* YOUR ASSIGNMENT *
Within the records below, find each line that holds the string "OMAD", then copy it.

Saved entries:
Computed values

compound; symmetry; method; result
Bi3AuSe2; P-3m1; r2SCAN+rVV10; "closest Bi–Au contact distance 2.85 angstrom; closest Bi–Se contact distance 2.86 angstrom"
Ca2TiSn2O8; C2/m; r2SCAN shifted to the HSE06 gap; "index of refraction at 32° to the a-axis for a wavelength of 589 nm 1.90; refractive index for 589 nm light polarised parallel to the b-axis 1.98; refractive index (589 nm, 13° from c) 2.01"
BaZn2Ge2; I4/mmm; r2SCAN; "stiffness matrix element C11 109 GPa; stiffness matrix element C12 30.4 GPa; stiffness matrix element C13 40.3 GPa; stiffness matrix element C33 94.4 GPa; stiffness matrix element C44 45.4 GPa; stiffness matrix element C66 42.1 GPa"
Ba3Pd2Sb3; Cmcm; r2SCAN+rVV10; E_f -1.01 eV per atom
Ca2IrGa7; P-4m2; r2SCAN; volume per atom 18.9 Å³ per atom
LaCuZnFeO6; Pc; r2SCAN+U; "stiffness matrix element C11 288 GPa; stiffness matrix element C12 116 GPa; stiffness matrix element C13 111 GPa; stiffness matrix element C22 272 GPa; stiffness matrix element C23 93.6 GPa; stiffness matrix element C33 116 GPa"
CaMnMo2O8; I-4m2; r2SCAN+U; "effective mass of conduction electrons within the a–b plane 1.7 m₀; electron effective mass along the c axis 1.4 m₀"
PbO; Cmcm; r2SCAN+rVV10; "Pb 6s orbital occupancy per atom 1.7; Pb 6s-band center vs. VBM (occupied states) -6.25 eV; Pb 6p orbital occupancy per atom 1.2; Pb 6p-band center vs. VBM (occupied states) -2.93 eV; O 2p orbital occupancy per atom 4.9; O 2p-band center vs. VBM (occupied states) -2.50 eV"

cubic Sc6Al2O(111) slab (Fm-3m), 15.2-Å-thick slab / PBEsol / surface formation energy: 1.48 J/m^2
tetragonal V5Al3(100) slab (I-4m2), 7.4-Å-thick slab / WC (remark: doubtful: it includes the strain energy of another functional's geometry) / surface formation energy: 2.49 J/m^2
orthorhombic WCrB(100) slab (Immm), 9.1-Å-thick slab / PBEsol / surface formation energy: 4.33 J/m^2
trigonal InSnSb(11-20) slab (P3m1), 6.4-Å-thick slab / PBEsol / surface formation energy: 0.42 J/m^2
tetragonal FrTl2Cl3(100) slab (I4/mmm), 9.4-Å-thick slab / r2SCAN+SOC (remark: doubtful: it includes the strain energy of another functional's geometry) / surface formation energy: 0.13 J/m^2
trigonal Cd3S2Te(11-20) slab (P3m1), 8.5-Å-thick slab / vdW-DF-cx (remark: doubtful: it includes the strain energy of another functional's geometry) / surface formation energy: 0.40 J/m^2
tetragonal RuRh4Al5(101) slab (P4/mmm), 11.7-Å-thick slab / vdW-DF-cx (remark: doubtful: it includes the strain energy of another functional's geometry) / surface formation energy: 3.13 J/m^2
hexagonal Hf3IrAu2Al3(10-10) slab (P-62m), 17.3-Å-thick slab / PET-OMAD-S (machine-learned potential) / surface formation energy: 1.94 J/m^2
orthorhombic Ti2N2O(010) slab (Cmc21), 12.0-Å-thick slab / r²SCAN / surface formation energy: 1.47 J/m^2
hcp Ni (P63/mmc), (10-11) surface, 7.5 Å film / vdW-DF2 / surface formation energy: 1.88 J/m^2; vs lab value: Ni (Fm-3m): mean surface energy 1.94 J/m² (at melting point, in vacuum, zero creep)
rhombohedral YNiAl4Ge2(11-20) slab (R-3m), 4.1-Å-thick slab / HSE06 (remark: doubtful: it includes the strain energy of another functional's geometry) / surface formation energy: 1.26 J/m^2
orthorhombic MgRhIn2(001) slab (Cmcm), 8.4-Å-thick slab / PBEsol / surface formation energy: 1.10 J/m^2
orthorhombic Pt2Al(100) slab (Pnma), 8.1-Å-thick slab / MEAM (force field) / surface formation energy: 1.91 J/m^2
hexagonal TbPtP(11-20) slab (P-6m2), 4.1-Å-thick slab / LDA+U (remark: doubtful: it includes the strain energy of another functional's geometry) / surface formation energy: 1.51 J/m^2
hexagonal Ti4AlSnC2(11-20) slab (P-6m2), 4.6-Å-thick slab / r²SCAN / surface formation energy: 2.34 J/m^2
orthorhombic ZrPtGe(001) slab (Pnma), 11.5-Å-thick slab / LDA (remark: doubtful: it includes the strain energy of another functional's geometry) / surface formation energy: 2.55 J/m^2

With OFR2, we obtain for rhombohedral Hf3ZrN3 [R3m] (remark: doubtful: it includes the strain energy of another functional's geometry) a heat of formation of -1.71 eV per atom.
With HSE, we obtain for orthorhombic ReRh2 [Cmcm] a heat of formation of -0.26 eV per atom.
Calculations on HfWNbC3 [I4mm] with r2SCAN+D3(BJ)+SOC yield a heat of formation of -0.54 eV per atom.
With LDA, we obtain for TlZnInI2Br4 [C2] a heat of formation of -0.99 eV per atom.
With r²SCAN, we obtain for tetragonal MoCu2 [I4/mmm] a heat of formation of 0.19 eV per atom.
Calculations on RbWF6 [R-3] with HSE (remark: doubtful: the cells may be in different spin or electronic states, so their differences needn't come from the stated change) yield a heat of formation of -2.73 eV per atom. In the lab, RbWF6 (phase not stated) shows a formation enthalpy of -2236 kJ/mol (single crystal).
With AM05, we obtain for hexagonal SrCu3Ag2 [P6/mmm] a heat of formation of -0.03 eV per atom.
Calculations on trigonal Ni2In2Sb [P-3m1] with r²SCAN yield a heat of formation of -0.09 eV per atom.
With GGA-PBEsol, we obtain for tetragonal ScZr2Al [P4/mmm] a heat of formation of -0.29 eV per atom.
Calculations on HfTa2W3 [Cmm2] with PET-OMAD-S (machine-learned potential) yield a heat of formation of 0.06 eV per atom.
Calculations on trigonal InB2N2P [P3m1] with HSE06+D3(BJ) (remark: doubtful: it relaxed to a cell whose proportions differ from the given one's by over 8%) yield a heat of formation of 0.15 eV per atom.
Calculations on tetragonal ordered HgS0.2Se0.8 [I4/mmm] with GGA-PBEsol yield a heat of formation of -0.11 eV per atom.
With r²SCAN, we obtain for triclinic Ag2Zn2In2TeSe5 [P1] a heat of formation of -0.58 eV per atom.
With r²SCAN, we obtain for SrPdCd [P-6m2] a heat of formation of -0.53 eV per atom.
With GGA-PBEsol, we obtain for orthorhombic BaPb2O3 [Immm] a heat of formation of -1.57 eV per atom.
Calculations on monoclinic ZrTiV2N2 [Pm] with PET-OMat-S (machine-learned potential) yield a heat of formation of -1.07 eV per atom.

* RESPONSE BOX *
hexagonal Hf3IrAu2Al3(10-10) slab (P-62m), 17.3-Å-thick slab / PET-OMAD-S (machine-learned potential) / surface formation energy: 1.94 J/m^2
Calculations on HfTa2W3 [Cmm2] with PET-OMAD-S (machine-learned potential) yield a heat of formation of 0.06 eV per atom.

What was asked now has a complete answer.